*INSTRUCTIONS FOR THE TASK*: Among the lines below, copy exactly those from the one with "Approximate values from a learned model for real" through the one with "With ML-HSE06, we obtain for C29H28O4", counting both ends.

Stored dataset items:
------------------------------------------------------------
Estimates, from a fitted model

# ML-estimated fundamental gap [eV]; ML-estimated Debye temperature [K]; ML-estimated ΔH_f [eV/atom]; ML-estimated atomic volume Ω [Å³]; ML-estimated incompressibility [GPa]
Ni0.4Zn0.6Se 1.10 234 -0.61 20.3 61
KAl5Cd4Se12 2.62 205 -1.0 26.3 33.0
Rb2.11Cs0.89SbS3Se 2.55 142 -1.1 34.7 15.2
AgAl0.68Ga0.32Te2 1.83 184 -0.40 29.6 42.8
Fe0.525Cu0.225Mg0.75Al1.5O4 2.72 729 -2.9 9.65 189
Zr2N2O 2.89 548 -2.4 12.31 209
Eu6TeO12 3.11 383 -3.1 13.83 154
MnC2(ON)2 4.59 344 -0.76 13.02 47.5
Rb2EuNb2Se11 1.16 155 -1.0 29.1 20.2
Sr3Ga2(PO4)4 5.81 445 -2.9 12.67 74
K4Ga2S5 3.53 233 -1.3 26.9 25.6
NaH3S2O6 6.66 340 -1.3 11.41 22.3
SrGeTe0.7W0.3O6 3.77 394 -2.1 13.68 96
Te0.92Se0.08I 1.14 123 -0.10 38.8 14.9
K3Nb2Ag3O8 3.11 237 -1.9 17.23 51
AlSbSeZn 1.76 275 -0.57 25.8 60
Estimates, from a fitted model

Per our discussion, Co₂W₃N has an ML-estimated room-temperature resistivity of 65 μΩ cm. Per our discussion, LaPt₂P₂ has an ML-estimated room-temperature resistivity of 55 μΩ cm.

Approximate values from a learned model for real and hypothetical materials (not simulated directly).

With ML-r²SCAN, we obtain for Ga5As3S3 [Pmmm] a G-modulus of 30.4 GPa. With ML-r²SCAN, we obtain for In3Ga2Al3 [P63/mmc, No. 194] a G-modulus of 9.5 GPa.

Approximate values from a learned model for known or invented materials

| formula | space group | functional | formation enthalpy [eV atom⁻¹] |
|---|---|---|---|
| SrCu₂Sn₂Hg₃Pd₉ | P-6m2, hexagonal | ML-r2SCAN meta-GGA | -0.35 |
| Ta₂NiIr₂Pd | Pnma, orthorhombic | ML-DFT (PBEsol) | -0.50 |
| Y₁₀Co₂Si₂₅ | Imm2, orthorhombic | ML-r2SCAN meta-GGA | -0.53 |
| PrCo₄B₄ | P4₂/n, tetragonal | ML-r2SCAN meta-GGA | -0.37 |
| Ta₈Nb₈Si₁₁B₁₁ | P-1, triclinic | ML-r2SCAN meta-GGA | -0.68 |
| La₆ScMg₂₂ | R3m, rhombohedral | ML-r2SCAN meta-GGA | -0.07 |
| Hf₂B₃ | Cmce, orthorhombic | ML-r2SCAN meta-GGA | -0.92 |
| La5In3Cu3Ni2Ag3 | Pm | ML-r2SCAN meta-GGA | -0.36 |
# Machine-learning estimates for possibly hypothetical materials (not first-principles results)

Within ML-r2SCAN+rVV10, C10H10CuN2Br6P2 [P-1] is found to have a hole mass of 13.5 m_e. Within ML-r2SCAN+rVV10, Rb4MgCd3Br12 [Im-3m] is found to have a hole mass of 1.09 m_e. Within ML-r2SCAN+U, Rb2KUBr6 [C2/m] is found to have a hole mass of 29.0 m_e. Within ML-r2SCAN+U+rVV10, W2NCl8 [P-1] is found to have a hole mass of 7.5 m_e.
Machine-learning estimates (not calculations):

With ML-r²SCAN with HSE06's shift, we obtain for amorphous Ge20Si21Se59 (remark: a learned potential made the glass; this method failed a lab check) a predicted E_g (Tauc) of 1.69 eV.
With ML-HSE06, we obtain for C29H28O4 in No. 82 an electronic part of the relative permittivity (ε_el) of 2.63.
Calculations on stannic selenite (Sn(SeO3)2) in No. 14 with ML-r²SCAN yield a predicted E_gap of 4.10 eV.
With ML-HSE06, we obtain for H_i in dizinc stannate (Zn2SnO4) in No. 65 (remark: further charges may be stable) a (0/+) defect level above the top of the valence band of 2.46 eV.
------------------------------------------------------------
*ANSWER FOR THIS EXERCISE*:
Approximate values from a learned model for real and hypothetical materials (not simulated directly).

With ML-r²SCAN, we obtain for Ga5As3S3 [Pmmm] a G-modulus of 30.4 GPa. With ML-r²SCAN, we obtain for In3Ga2Al3 [P63/mmc, No. 194] a G-modulus of 9.5 GPa.

Approximate values from a learned model for known or invented materials

| formula | space group | functional | formation enthalpy [eV atom⁻¹] |
|---|---|---|---|
| SrCu₂Sn₂Hg₃Pd₉ | P-6m2, hexagonal | ML-r2SCAN meta-GGA | -0.35 |
| Ta₂NiIr₂Pd | Pnma, orthorhombic | ML-DFT (PBEsol) | -0.50 |
| Y₁₀Co₂Si₂₅ | Imm2, orthorhombic | ML-r2SCAN meta-GGA | -0.53 |
| PrCo₄B₄ | P4₂/n, tetragonal | ML-r2SCAN meta-GGA | -0.37 |
| Ta₈Nb₈Si₁₁B₁₁ | P-1, triclinic | ML-r2SCAN meta-GGA | -0.68 |
| La₆ScMg₂₂ | R3m, rhombohedral | ML-r2SCAN meta-GGA | -0.07 |
| Hf₂B₃ | Cmce, orthorhombic | ML-r2SCAN meta-GGA | -0.92 |
| La5In3Cu3Ni2Ag3 | Pm | ML-r2SCAN meta-GGA | -0.36 |
# Machine-learning estimates for possibly hypothetical materials (not first-principles results)

Within ML-r2SCAN+rVV10, C10H10CuN2Br6P2 [P-1] is found to have a hole mass of 13.5 m_e. Within ML-r2SCAN+rVV10, Rb4MgCd3Br12 [Im-3m] is found to have a hole mass of 1.09 m_e. Within ML-r2SCAN+U, Rb2KUBr6 [C2/m] is found to have a hole mass of 29.0 m_e. Within ML-r2SCAN+U+rVV10, W2NCl8 [P-1] is found to have a hole mass of 7.5 m_e.
Machine-learning estimates (not calculations):

With ML-r²SCAN with HSE06's shift, we obtain for amorphous Ge20Si21Se59 (remark: a learned potential made the glass; this method failed a lab check) a predicted E_g (Tauc) of 1.69 eV.
With ML-HSE06, we obtain for C29H28O4 in No. 82 an electronic part of the relative permittivity (ε_el) of 2.63.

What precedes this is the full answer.